# What this task involves
Please copy each line of the records below that includes the word "bandgap".
►
Crystal	Symmetry	Theory	Estimated electronic band gap [eV]
Ca2SnGeO6	R3	ML-HSE06 hybrid DFT	4.65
1. Pd2ZrYSe5 (space group P4/mmm, tetragonal): ML-r2SCAN+rVV10 formation enthalpy -1.1 eV/atom
2. Sc4TmDy3Te8 (space group P3m1, trigonal): ML-r2SCAN+rVV10 formation enthalpy -1.4 eV/atom
3. Sn3Zr2Sc3 (space group P63/mcm, hexagonal): ML-DFT-r2SCAN formation enthalpy -0.7 eV/atom
4. SnZr6Si2 (space group P-62m, hexagonal): ML-DFT-r2SCAN formation enthalpy -0.7 eV/atom
5. Ga12Ge6SN6O (space group R3m): ML-DFT-r2SCAN formation enthalpy -0.4 eV/atom
6. LaSeCl (space group P4/nmm, tetragonal): ML-HSE06+D3 formation enthalpy -2.6 eV/atom
7. IrReAl2Ca4O12 (space group Fm-3m, cubic): ML-DFT-r2SCAN formation enthalpy -2.7 eV/atom
8. AgZn5Mg4Sb12Te (space group P4/mmm, tetragonal): ML-DFT-r2SCAN formation enthalpy -0.1 eV/atom
9. CuV3Se6S2F20 (space group C2, monoclinic): ML-r2SCAN+U formation enthalpy -2.1 eV/atom
10. FeInAlO4 (space group P2/m): ML-DFT-HSE06 formation enthalpy -2.1 eV/atom
11. Sn4Zr7HfY4 (space group P4/mmm, tetragonal): ML-DFT-r2SCAN formation enthalpy -0.4 eV/atom
12. Be9Pd3La2 (space group C2/c, monoclinic): ML-DFT-r2SCAN formation enthalpy -0.3 eV/atom
13. Bi2Pd5Co (space group I4/mmm, tetragonal): ML-DFT-r2SCAN formation enthalpy -0.1 eV/atom
14. Nb7FP (space group P4/nmm, tetragonal): ML-r2SCAN+rVV10 formation enthalpy -0.7 eV/atom
15. Cu2Mg2CaSi2 (space group P-6, hexagonal): ML-DFT-r2SCAN formation enthalpy -0.3 eV/atom
16. TaNiPd6 (space group P4/mmm): ML-DFT-r2SCAN formation enthalpy -0.3 eV/atom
Estimates, from a fitted model

For each compound: ML-estimated shear modulus [gigapascals]; ML-estimated melting point [K]; ML-estimated Vickers hardness [GPa]; ML-estimated Debye temperature [K]
Mo5P0.31Dy2.69: 50, 1870, 5.7, 274
Sn0.98Pb0.02: 18.7, 480, 0.76, 195
Fe0.8Co3.2: 76, 1688, 1.8, 433
LuCo10Mo2: 89, 1572, 6.4, 423
Mn2ZnC: 76, 1367, 5.4, 459
NaSi2: 20.3, 954, 3.3, 402
Ta3TiB7: 237, 3318, 30, 708
K8PtTe3I4O26: 20.4, 951, 2.8, 266
Be3Ge2: 74, 1274, 9, 582
CaTiH4O5: 32.2, 883, 3.7, 491
GeC (F-43m): 168, 2099, 26, 754
Zr2SbN2 (I4/mmm): 55, 1911, 6.9, 336
YbGa6: 27.5, 779, 3.2, 250
AlBW2: 135, 2247, 12, 409
Lu3TlC: 75, 2015, 5.5, 286
Zr0.95Ca0.05: 34.0, 1785, 1.8, 273
Mg0.93Mn0.07O2H2 (P-3m1): 36.3, 978, 3.4, 565
CsIn3Au10: 22.6, 1019, 2.2, 145
Ti3PbC: 71, 1964, 5.8, 341
HoCrGa4: 59, 1334, 4.1, 327
MgLiF3: 52, 1185, 2.9, 634
Nd2Ge2O7: 56, 1739, 7.8, 435
Ba4Ce3WO13: 50, 2116, 6.8, 346
Sr3Ge6Br2O12: 33.6, 1403, 4.6, 342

Values estimated by a neural network for known or invented materials (not simulated directly):

[ML-r2SCAN with HSE06 band edges] orthorhombic AlSiP3 (Pnma), N_{P} defect (remark: further charges may be stable): acceptor ionization energy (0/−1) = 1.03 eV
[ML-HSE06] orthorhombic Ba2ZnSb2 (Ibam), Li_{Zn} defect (remark: further charges may be stable): acceptor ionization energy (0/−1) = 0.01 eV
[ML-r2SCAN+rVV10 with HSE06 band edges] MgCd2ZnS4 (I-42m), S vacancy (remark: further charges may be stable): acceptor ionization energy (0/−1) = 3.01 eV
[ML-HSE06] orthorhombic FrGdCdTe3 (Pnma), Gd_{Fr} defect (remark: further charges may be stable): acceptor ionization energy (0/−1) = 2.05 eV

# Surrogate-model predictions for materials that may not exist (not calculations)

ML-r²SCAN with HSE06's shift predicts that amorphous Si69Y31 oxide (remark: a learned potential made the glass; this method failed a lab check) has an estimated Tauc bandgap E_g of 6.5 eV. ML-r²SCAN with HSE06's shift gives non-crystalline Al0.45Hf0.45W0.05Ti0.05O1.825 (remark: a learned potential made the glass; this method failed a lab check) an estimated Tauc bandgap E_g of 4.3 eV. ML-r²SCAN with HSE06's shift predicts that amorphous Cu82Ge18 oxynitride with 32% N (remark: a learned potential made the glass; this method failed a lab check) has an estimated Tauc bandgap E_g of 2.7 eV. ML-r²SCAN with HSE06's shift predicts that non-crystalline W0.43In0.23Al0.21Zn0.13O2.08 (remark: a learned potential made the glass; this method failed a lab check) has an estimated Tauc bandgap E_g of 4.2 eV.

# A fitted model's guesses for possibly hypothetical materials (not first-principles results)

When Nb5AuB2 in I4/mcm is calculated with ML-r2SCAN, the resistivity–mean free path product along the worst axis is 21.8 ×10⁻¹⁶ Ω m².
When P63/mmc Dy(10-11) on F-43m ScPdSb(110) is calculated with ML-r2SCAN+rVV10, the potential step due to the interface dipole is -0.73 eV.
We ran ML-r2SCAN+rVV10 on the tetragonal Sn (100)/cubic NbO (100) interface and found that its contact potential is 0.79 eV.
We ran ML-r2SCAN on orthorhombic Mg-Al-Sn compound MgAl<sub>2</sub>Sn in #62 and found that its resistivity–mean free path product along the worst axis is 19.3 ×10⁻¹⁶ Ω m².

A fitted model's guesses for real and hypothetical materials:

Formula	Symmetry	System	Method	Remark	Result
Sn13W6Ga	P4/mmm	-	ML-r2SCAN+rVV10	-	incompressibility 122 GPa
TlInSe2	I4/mcm	-	ML-r2SCAN	-	ε_∞ 9
BeTe (110) contacted by Nb2AlC	-	-	ML-r2SCAN	-	interfacial energy σ 0.7 J m-2
yttrium(III) selenide (Y2Se3)	Fddd	V_Se^×, at the Se-rich extreme	ML-r2SCAN+rVV10	-	energy of formation 4.5 eV
a-SiO2/(Be,Nb)O_x/a-HfO2 (Be:Nb = 50:50 in the interlayer)	-	-	ML-r2SCAN	a learned potential made the glass; this method failed a lab check; the HfO2 is largely crystalline	ΔVt -0.03 V
Ca2RhAgN	P4/mmm	Rh–Ag exchange defect, charge: 0	ML-r2SCAN	-	ΔE for site exchange of a nearby atom pair 1.8 eV
TiO3	Pm-3m	O–Ti exchange defect, charge: 0	ML-r2SCAN	-	ΔE for site exchange of a nearby atom pair 7.2 eV
Hg2MgS3	Cc	Mg vacancy diffusion, ion charge: 2, path: the easiest	ML-r2SCAN+rVV10 on a learned potential's paths	-	activation barrier for hopping 0.9 eV
Cs3AlBi2	Ibam	-	ML-r2SCAN+rVV10	-	heat of formation -0.5 eV/atom
Tl2YScSe4	P2/m	-	ML-HSE06	-	estimated bandgap energy 1.3 eV
crystalline TaTc gate on amorphous Al2O3	-	-	ML-r2SCAN	a learned potential made the glass	unrelaxed work of separation 2.8 J m-2
interface of GaAs with ZnSe1−xTex (x = 0.1875), (001) orientation, at the in-plane lattice constant of In0.5Ga0.5P	-	-	ML-HSE06+SOC	this method failed a lab check	valence band lineup (first layer measured from the second layer) 0.5 eV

crystal  space group  system  method  remark  result
CdAl2Po4  I-4, #82  -  ML-r²SCAN  -  mean κ_lat at room temperature with no phonon–isotope scattering (r2SCAN phonon BTE) 2.51 W m-1 K-1
TiSe2/monolayer h-BN contact  -  -  ML-r2SCAN+rVV10  -  unrelaxed work of separation W_sep 0.26 J m-2
BP(001) contacted by VNi2  -  -  ML-r2SCAN with HSE06 band edges  this method failed a lab check  electron barrier height 1.22 eV
Hf2PtAs  Fmm2, #42  (310) facet  ML-r²SCAN  -  chlorine adsorption energy calculated with the r²SCAN functional -2.64 eV
AlScSe2O7  I4/m, #87  -  ML-r²SCAN  -  bulk modulus K 77 GPa
CoAl(110) on Ga2O3(11−20) (corundum structure)  -  -  ML-r2SCAN+rVV10 with HSE06 band edges  -  electron barrier height 0.47 eV
Tl(0001) on ZnAl2O4(001) (spinel structure)  -  -  ML-r2SCAN+rVV10 with HSE06 band edges  -  electron barrier height 2.06 eV
monolayer PdS2 on Fe(100)  -  -  ML-r2SCAN+rVV10  -  unrelaxed work of separation W_sep 4.24 J m-2
Sm2Sc8Sn2Ge15C  I4/mmm  -  ML-r²SCAN  -  formation energy per atom -0.62 eV per atom
SrZrO3/KNbO3 interface, strained to SrSnO3 (001)  -  -  an ML model of a dielectric-dependent hybrid+SOC  this method failed a lab check  VBO (SrZrO3 − KNbO3) -0.62 eV
glassy TiO2-Nb2O5-GeO2-Al2O3 (molar ratio 63.4:19.3:12.4:5)  -  -  ML-r2SCAN with HSE06's shift  a learned potential made the glass; this method failed a lab check  predicted Tauc optical gap 4.13 eV
NaBe3Si2  Imma, #74  (011) facet  ML-r²SCAN  -  surface energy per unit area 0.63 J m-2
TlP3O8  P63/mmc, #194  -  ML-r2SCAN+rVV10  -  bulk modulus K 54 GPa
Rb2AmP4O12  I-4, #82  (100) facet  ML-r²SCAN  -  surface energy per unit area 0.36 J m-2
CrMnIr2  P4/mmm, #123  -  ML-r²SCAN  -  plasma energy ħω_p 5.43 eV
Al3OF7  Cmcm, #63  -  ML-r²SCAN  -  hole mass 5.0 m₀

compound, space group, system, functional, remark, result
monoclinic CoCuSn3Zn, Pm, -, ML-DFT (r2SCAN), -, shear modulus 40.6 GPa
orthorhombic ordered Hf0.5Zr0.5TaCrO6, Ima2, at a temperature of 300 K, ML-r2SCAN+U, -, isotopically pure lattice thermal conductivity 4.3 W/(m K)
orthorhombic C4H4N2NiO10V4, Cmcm, (041) slab, ML-r2SCAN+rVV10, -, surface energy 0.76 J/m2
a-Si17.4Al14.6Y6.9Ti1.6O38.1N21.4, -, -, ML-hybrid DFT (HSE06), a learned potential made the glass, estimated gap with tail states 3.80 eV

Surrogate-model predictions for materials that may not exist

[ML-DFT (r2SCAN)] CaZnGe2(0001) surface (P-3m1, No. 164): E_vac − EF = 4.24 eV
[ML-DFT (r2SCAN)] Ta6Tc7Al(02-21) surface (R-3, No. 148): E_vac − EF = 4.17 eV
[ML-DFT (r2SCAN)] Cr2FeIr8(131) surface (C2/m, No. 12): E_vac − EF = 5.17 eV
[ML-DFT (r2SCAN)] AlFr2O6 (P42/mnm), (100) surface: E_vac − EF = 4.40 eV
[ML-DFT (r2SCAN)] MnCuAu2 (I4/mmm), (001) surface: E_vac − EF = 4.58 eV
[ML-DFT (r2SCAN)] Ba3BiN4(001) surface (Immm, No. 71): E_vac − EF = 1.82 eV
[ML-DFT (r2SCAN)] HfTaNb6(102) surface (Amm2, No. 38): E_vac − EF = 3.94 eV
[ML-DFT (r2SCAN)] Zn5Fe15Co12Ni8(1-31) surface (P1, No. 1): E_vac − EF = 4.82 eV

Neural-network predictions.

We ran ML-r²SCAN+rVV10 on amorphous Hf45Nb28Zr27 oxide (remark: a learned potential made the glass) and found that its density is 6.9 g/cm³.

Crystal & Space group & Functional & Largest longitudinal g [mV m/N] \\
\hline
Y15GdO24 & C2 & ML-r2SCAN and HSE06 & 1 \\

Output of a DFT surrogate for known or invented materials (not simulated directly)

Crystal & Space group & Case & Functional & Remark & Result \\
\hline
rhombohedral PbCaF6 & R-3, No. 148 & - & ML-DFT (r2SCAN) & - & clamped-ion dielectric permittivity ε(∞) 2.2 \\
Ni(001) coating on Ti2N(111) & - & - & ML-r2SCAN+rVV10 & this method failed a lab check & interfacial cleavage energy 3.9 J/m^2 \\
KMgF3(100)/RbO(001) interface, fit 4 & - & - & ML-r2SCAN+rVV10 with HSE06 band edges & - & VBO (KMgF3 relative to RbO) -6.8 eV \\
Ta4Se5Au5 & I-4 & - & ML-DFT (r2SCAN) & - & G 24 GPa \\
a-Si0.54Mg0.29Ta0.17O1.013N0.522 & - & - & ML-DFT (r2SCAN) & a learned potential made the glass & formation energy -2.2 eV per atom \\
W(110) coating on ZrSiO4(100) & - & - & ML-r2SCAN+rVV10 & this method failed a lab check & interfacial cleavage energy 1.4 J/m^2 \\
tetragonal BaCuSBr & P4/nmm, No. 129 & (1 0 2) slab, from the bulk band edges & ML-hybrid DFT (HSE06) & - & ionization energy 4.4 eV \\
TiPtSi & F-43m & (100) surface & ML-RPBE & - & adsorption energy of atomic hydrogen at the GGA-RPBE level -0.4 eV \\
cubic ScVCrPt & F-43m, No. 216 & - & ML-r2SCAN, quasi-harmonic to first order & - & mean linear thermal expansion coefficient at 300 K from r2SCAN 11 ppm/°C \\
tetragonal KIn2AsSe2 & I-4m2, No. 119 & (0 0 1) slab & ML-DFT (r2SCAN) & - & surface energy σ 0.3 J/m^2 \\
amorphous Ge14Sb9Se69Te8 & - & - & ML-DFT (r2SCAN) & a learned potential made the glass & low-frequency dielectric constant 13 \\
fcc Co(111)/hexagonal CdSe(10-10) & - & - & ML-r2SCAN+rVV10 & this method failed a lab check & work of separation (WoS) 1.5 J/m^2 \\
orthorhombic ZnMgMn3O8 & Cmc21, No. 36 & - & ML-r2SCAN+U & - & predicted energy gap 1.9 eV \\
tetragonal AgGa2AsSe2 & I-4m2, No. 119 & point defect Rh(Ga) & ML-hybrid DFT (HSE06) & further charges may be stable & acceptor ionization energy (0/-) 0.6 eV \\
orthorhombic RbTlUO4 & Pmn21, No. 31 & - & ML-DFT (r2SCAN) & - & clamped-ion dielectric permittivity ε(∞) 4.3 \\
tetragonal Fe4Co & I4/mmm, No. 139 & (1 1 0) slab & ML-DFT (r2SCAN) & - & H adsorption energy (r2SCAN) -0.8 eV \\
cubic Gd4LaGa12 & Im-3m, No. 229 & (1 1 1) slab & ML-DFT (r2SCAN) & - & surface energy σ 1.1 J/m^2 \\
AlSb/InAs0.5P0.5 on AlSb(001) & - & - & ML-HSE06 with spin–orbit coupling & this method failed a lab check & VBO (AlSb relative to InAs0.5P0.5) 0.2 eV \\
SrMgZn4Al4Ge4 & P-3m1 & - & ML-DFT (r2SCAN) & - & G 39 GPa \\
amorphous Zn42Ga35In23 oxide & - & - & ML-r2SCAN+rVV10 & a learned potential made the glass & mass per unit volume 5.8 g cm⁻³ \\
PtTe in contact with AlN(0001) & - & - & ML-r2SCAN with HSE06 band edges & this method failed a lab check & Schottky barrier Φn 2.2 eV \\
tetragonal Rh2SeAl & I4/mmm, No. 139 & (2 1 1) slab & ML-DFT (r2SCAN) & - & O adsorption energy (r2SCAN) 0.2 eV \\
monoclinic Hf3Zr2Co2 & C2/m, No. 12 & - & ML-DFT (r2SCAN) & - & G 45 GPa \\
YF3(101)/trigonal GeO2(10-11) & - & - & ML-r2SCAN+rVV10 & this method failed a lab check & work of separation (WoS) 1.1 J/m^2 \\
trigonal calcium difluoride & P3121, No. 152 & (01-12) slab & ML-r2SCAN+U & - & ionization energy 8.4 eV \\
ω-hafnium metal & - & Sc at infinite dilution & ML-DFT (r2SCAN) & - & dissolution energy from the elemental solute 0.0 eV \\
cubic Co6NiPd & Fm-3m, No. 225 & - & ML-DFT (r2SCAN) & - & predicted energy gap 0.0 eV \\
B1 sodium hydride & - & - & ML-DFT (r2SCAN) & - & static k value 7 \\
monoclinic ZnTi2N3 & C2/m, No. 12 & - & ML-DFT (r2SCAN) & - & B0 248 GPa \\
amorphous 59.4SiO2–21.2La2O3–19.4TiO2 (mol%) & - & - & ML-DFT (r2SCAN) & a learned potential made the glass & formation energy -3.3 eV per atom \\
monoclinic InHfF5 & P21/c, No. 14 & - & ML-DFT (r2SCAN) & - & effective mass of a hole (m*h) 3.0 m_0 \\
amorphous 26.6In2O3–41.8ZnO–31.6SiO2 (mol%) & - & - & ML-r2SCAN+rVV10 & a learned potential made the glass & mass per unit volume 5.3 g cm⁻³ \\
◄
# Solution below
ML-r²SCAN with HSE06's shift predicts that amorphous Si69Y31 oxide (remark: a learned potential made the glass; this method failed a lab check) has an estimated Tauc bandgap E_g of 6.5 eV. ML-r²SCAN with HSE06's shift gives non-crystalline Al0.45Hf0.45W0.05Ti0.05O1.825 (remark: a learned potential made the glass; this method failed a lab check) an estimated Tauc bandgap E_g of 4.3 eV. ML-r²SCAN with HSE06's shift predicts that amorphous Cu82Ge18 oxynitride with 32% N (remark: a learned potential made the glass; this method failed a lab check) has an estimated Tauc bandgap E_g of 2.7 eV. ML-r²SCAN with HSE06's shift predicts that non-crystalline W0.43In0.23Al0.21Zn0.13O2.08 (remark: a learned potential made the glass; this method failed a lab check) has an estimated Tauc bandgap E_g of 4.2 eV.
Tl2YScSe4	P2/m	-	ML-HSE06	-	estimated bandgap energy 1.3 eV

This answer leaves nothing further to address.